### Exercise brief
Give an exact copy of the lines from the beginning of the listing below to the "Calculated properties" line, inclusive.

#####

[PBEsol] PbSn in Pmma, (100)-oriented surface, 4.7 Å film: density of states within about 0.2 eV of the Fermi level = 0.876 states/eV per atom
[r²SCAN] BaNiS2 in P4/nmm, (100) surface, 4.4 Å film: density of states within about 0.2 eV of the Fermi level = 0.515 states/eV per atom
[LDA] beta-Hg, (100)-oriented surface, 13.3 Å film: density of states within about 0.2 eV of the Fermi level = 0.195 states/eV per atom
[PBEsol] TiGa3, (100) surface slab, about 8 Å thick, with Al for the outermost Ga: density of states within about 0.2 eV of the Fermi level = 0.739 states/eV per atom
[PBEsol] AgCu2 in P-3m1, (11-20)-oriented surface, 5.4 Å film: density of states within about 0.2 eV of the Fermi level = 0.412 states/eV per atom
[r²SCAN] YAuPb in F-43m, (110)-oriented surface, 7.1 Å film: density of states within about 0.2 eV of the Fermi level = 0.854 states/eV per atom
[PBE] MoP2 in Cmc2_1, (010)-oriented surface, 16.8 Å film: density of states within about 0.2 eV of the Fermi level = 0.247 states/eV per atom
[LDA] HfTiGe2Si2 in F222: density of states within about 0.2 eV of the Fermi level = 0.342 states/eV per atom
Calculated properties

Crystal & Space group & Functional & Intensity reflection coefficient at 450 nm [%] & Intensity reflection coefficient at 550 nm [%] & Intensity reflection coefficient at 633 nm [%] & Intensity reflection coefficient at 650 nm [%] \\
\hline
BaAg4In2 & I4/mcm, #140 & r2SCAN meta-GGA & 58 & 57 & 51 & 51 \\
Hf3ZrPd12 & P4/mmm, #123 & r2SCAN meta-GGA & 65 & 62 & 57 & 56 \\
MgZrNiIr & F-43m, #216 & r2SCAN meta-GGA & 39 & 41 & 39 & 41 \\
Mg3Pt2Al & Fd-3m, #227 & r2SCAN meta-GGA & 54 & 58 & 59 & 60 \\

DFT results

hexagonal Zr₃Si₃N₈ (space group P6̄) was studied in DFT-PBEsol (remark: without LO-TO splitting), where its ω_max(Γ) equals 951 cm^-1.

Within WC, hexagonal Co₅Ni₂SiGe₃ (space group P6̄m2) (12 GPa) is found to have a net magnetic moment μ of 0.16 μB/atom.

cubic Laves phase ZrW₂ (under biaxial strain of +2.25% in the (001) plane, other dimensions fixed) was studied in DFT-PBE, where its calculated band-gap energy equals 0.00 eV. Experimentally, unstrained ZrW2 (Fd-3m) has a band gap of 0 eV (a metal, no gap).

Ge5SSeTe3 (space group I4mm) was studied in DFT (LDA), where its formation energy per atom equals -0.18 eV atom⁻¹.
- Cs2KNaOAt2 (space group Immm, orthorhombic): LDA (remark: doubtful: it includes the strain energy of another functional's geometry) energy of mixing from Cs2Na2OAt2 and Cs2K2OAt2 in the I4/mmm structure -0.790 meV/atom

#####

### Response area
[PBEsol] PbSn in Pmma, (100)-oriented surface, 4.7 Å film: density of states within about 0.2 eV of the Fermi level = 0.876 states/eV per atom
[r²SCAN] BaNiS2 in P4/nmm, (100) surface, 4.4 Å film: density of states within about 0.2 eV of the Fermi level = 0.515 states/eV per atom
[LDA] beta-Hg, (100)-oriented surface, 13.3 Å film: density of states within about 0.2 eV of the Fermi level = 0.195 states/eV per atom
[PBEsol] TiGa3, (100) surface slab, about 8 Å thick, with Al for the outermost Ga: density of states within about 0.2 eV of the Fermi level = 0.739 states/eV per atom
[PBEsol] AgCu2 in P-3m1, (11-20)-oriented surface, 5.4 Å film: density of states within about 0.2 eV of the Fermi level = 0.412 states/eV per atom
[r²SCAN] YAuPb in F-43m, (110)-oriented surface, 7.1 Å film: density of states within about 0.2 eV of the Fermi level = 0.854 states/eV per atom
[PBE] MoP2 in Cmc2_1, (010)-oriented surface, 16.8 Å film: density of states within about 0.2 eV of the Fermi level = 0.247 states/eV per atom
[LDA] HfTiGe2Si2 in F222: density of states within about 0.2 eV of the Fermi level = 0.342 states/eV per atom
Calculated properties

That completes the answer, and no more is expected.